### WORK INSTRUCTIONS:
Filter the data for lines with the word "measurements" and copy those lines.

### PROVIDED MATERIAL:
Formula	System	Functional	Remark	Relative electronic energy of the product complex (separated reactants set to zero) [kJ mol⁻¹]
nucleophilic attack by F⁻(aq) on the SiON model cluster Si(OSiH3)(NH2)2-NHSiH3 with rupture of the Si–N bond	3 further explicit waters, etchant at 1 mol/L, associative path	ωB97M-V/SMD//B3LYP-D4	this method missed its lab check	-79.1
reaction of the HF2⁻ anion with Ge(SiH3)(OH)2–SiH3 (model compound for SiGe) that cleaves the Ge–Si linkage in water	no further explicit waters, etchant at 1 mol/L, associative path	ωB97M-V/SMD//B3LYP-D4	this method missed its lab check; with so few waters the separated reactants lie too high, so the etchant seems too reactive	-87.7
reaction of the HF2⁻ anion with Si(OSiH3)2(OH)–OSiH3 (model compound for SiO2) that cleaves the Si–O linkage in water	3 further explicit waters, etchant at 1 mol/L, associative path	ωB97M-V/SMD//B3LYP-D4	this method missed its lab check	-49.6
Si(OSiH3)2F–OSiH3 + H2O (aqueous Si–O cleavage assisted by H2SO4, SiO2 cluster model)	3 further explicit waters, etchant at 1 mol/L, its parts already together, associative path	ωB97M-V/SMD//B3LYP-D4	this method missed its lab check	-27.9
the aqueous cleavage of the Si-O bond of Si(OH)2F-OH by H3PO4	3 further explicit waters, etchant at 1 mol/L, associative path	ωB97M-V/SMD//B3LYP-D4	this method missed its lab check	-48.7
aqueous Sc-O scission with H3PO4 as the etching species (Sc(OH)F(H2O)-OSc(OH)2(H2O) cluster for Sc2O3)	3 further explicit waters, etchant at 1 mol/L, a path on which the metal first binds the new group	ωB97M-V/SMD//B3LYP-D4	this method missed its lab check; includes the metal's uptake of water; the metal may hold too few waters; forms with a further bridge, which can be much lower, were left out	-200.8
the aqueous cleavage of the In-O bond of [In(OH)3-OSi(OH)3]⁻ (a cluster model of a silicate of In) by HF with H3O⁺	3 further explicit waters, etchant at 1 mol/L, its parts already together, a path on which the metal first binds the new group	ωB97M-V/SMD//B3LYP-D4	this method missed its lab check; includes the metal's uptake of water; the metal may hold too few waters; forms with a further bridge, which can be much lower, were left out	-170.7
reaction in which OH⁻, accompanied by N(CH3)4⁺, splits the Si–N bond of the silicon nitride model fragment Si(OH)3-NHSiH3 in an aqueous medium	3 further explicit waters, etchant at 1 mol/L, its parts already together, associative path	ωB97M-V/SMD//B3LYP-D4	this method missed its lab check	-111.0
--
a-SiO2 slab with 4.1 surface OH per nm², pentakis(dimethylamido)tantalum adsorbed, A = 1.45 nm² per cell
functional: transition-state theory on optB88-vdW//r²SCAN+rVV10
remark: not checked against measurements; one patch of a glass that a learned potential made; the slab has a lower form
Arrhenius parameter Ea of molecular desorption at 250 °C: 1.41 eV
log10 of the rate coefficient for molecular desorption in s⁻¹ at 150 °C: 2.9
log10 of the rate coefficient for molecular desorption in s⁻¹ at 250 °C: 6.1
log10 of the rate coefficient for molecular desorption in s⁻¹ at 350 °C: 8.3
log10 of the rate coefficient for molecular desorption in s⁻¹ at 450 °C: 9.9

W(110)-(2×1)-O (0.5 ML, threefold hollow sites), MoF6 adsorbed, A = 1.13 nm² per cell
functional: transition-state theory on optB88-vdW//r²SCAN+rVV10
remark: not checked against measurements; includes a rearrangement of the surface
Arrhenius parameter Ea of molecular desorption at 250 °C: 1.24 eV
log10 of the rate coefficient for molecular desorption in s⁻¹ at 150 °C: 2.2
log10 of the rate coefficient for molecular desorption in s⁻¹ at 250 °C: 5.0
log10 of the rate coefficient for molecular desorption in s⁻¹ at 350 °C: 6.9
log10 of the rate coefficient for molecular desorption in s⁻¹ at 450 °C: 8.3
...
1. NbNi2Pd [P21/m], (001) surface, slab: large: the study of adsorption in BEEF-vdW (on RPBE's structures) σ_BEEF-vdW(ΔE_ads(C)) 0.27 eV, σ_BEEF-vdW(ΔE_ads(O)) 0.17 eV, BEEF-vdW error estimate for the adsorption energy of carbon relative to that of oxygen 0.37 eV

### ANSWER FOR THIS EXERCISE:
remark: not checked against measurements; one patch of a glass that a learned potential made; the slab has a lower form
remark: not checked against measurements; includes a rearrangement of the surface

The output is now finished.